[WHAT THE EXERCISE ASKS] When a line in the data below includes "pressure", pick it out and copy it.

*** Begin section ***

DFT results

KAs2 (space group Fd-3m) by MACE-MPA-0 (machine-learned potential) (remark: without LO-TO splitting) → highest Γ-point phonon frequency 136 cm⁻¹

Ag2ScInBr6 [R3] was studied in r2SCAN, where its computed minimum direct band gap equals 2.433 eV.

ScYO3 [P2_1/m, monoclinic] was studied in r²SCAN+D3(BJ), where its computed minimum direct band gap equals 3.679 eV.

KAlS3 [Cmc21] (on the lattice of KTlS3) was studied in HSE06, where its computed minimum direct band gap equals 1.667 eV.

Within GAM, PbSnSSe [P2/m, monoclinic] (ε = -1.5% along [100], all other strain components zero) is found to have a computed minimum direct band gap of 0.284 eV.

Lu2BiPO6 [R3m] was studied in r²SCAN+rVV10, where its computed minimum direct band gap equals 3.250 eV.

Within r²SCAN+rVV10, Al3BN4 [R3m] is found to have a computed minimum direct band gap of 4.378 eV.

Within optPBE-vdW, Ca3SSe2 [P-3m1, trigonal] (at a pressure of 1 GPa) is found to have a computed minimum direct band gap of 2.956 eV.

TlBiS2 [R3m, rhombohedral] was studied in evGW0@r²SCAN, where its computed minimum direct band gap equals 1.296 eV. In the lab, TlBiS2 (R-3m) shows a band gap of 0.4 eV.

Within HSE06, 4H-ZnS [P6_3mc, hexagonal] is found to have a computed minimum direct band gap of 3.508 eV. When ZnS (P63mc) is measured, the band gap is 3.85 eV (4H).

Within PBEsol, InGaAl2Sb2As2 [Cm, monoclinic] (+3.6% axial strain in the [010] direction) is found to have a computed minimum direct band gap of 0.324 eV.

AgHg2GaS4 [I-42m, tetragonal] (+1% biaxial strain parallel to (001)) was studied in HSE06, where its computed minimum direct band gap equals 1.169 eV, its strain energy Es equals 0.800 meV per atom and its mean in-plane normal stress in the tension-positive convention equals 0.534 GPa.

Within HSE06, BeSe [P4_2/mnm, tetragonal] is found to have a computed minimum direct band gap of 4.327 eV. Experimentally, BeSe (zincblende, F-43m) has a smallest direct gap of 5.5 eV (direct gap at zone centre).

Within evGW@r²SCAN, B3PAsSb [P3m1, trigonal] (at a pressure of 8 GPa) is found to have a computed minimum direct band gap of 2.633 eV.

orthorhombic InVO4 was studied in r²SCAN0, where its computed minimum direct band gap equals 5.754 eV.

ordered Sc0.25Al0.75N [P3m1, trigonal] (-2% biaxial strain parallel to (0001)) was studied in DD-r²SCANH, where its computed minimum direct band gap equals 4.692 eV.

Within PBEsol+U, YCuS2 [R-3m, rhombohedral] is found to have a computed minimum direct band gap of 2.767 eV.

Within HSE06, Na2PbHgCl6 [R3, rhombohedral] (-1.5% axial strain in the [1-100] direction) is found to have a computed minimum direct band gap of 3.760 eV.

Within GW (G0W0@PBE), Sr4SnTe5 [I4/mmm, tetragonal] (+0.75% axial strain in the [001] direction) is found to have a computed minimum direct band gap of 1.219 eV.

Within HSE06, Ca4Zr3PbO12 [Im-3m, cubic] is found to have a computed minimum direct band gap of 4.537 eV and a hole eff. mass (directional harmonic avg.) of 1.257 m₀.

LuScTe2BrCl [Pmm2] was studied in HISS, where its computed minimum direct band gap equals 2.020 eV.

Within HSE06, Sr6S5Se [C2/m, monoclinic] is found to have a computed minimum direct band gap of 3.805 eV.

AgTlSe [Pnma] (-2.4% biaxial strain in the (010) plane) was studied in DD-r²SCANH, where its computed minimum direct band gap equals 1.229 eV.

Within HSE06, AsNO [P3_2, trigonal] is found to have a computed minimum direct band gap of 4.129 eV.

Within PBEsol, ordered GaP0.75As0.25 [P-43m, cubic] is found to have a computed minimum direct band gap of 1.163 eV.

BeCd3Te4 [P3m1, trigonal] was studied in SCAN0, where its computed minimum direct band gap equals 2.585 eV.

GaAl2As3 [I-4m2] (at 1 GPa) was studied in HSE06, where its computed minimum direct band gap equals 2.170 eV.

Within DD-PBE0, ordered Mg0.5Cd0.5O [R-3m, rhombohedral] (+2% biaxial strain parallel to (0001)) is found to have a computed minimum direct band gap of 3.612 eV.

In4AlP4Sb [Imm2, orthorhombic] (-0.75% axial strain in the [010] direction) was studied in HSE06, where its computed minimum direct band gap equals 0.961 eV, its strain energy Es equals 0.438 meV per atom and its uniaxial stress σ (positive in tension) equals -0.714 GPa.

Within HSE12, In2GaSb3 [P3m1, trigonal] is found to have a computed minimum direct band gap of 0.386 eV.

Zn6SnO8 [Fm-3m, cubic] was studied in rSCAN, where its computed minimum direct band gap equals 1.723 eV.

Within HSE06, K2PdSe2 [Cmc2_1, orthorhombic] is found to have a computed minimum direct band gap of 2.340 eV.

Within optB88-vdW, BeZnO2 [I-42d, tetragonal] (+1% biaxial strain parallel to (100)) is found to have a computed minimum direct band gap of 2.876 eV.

*** End section ***

[EXERCISE RESPONSE]
Within optPBE-vdW, Ca3SSe2 [P-3m1, trigonal] (at a pressure of 1 GPa) is found to have a computed minimum direct band gap of 2.956 eV.
Within evGW@r²SCAN, B3PAsSb [P3m1, trigonal] (at a pressure of 8 GPa) is found to have a computed minimum direct band gap of 2.633 eV.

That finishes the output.